• _WHAT YOU WILL DO_
Repeat each entry verbatim.

• _Collected data_
+ + + +

Ga -7.986 -5.682 25.169
Ga -3.994 -5.681 25.177
As -9.992 -1.451 25.218
As -5.992 -1.443 25.207
As -1.996 -1.45 25.216
Ga -7.998 -0.016 25.166
Ga -3.99 -0.018 25.165
Ga -0.004 -0.009 25.172
As -5.991 4.238 25.188
As -3.996 -9.909 27.179
As -7.991 -4.232 27.17
As -3.997 -4.234 27.184
As -8.003 1.446 27.157
As -3.986 1.422 27.166
Al -5.984 2.838 27.214
Al -5.995 -8.488 27.283
Al -9.99 -2.813 27.292
Al -5.996 -2.813 27.267
Al -2.004 -2.804 27.294
Ga -7.973 -6.075 28.723
Ga -3.998 -6.078 28.75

+ + + +

• _RESPONSE_
Ga -7.986 -5.682 25.169
Ga -3.994 -5.681 25.177
As -9.992 -1.451 25.218
As -5.992 -1.443 25.207
As -1.996 -1.45 25.216
Ga -7.998 -0.016 25.166
Ga -3.99 -0.018 25.165
Ga -0.004 -0.009 25.172
As -5.991 4.238 25.188
As -3.996 -9.909 27.179
As -7.991 -4.232 27.17
As -3.997 -4.234 27.184
As -8.003 1.446 27.157
As -3.986 1.422 27.166
Al -5.984 2.838 27.214
Al -5.995 -8.488 27.283
Al -9.99 -2.813 27.292
Al -5.996 -2.813 27.267
Al -2.004 -2.804 27.294
Ga -7.973 -6.075 28.723
Ga -3.998 -6.078 28.75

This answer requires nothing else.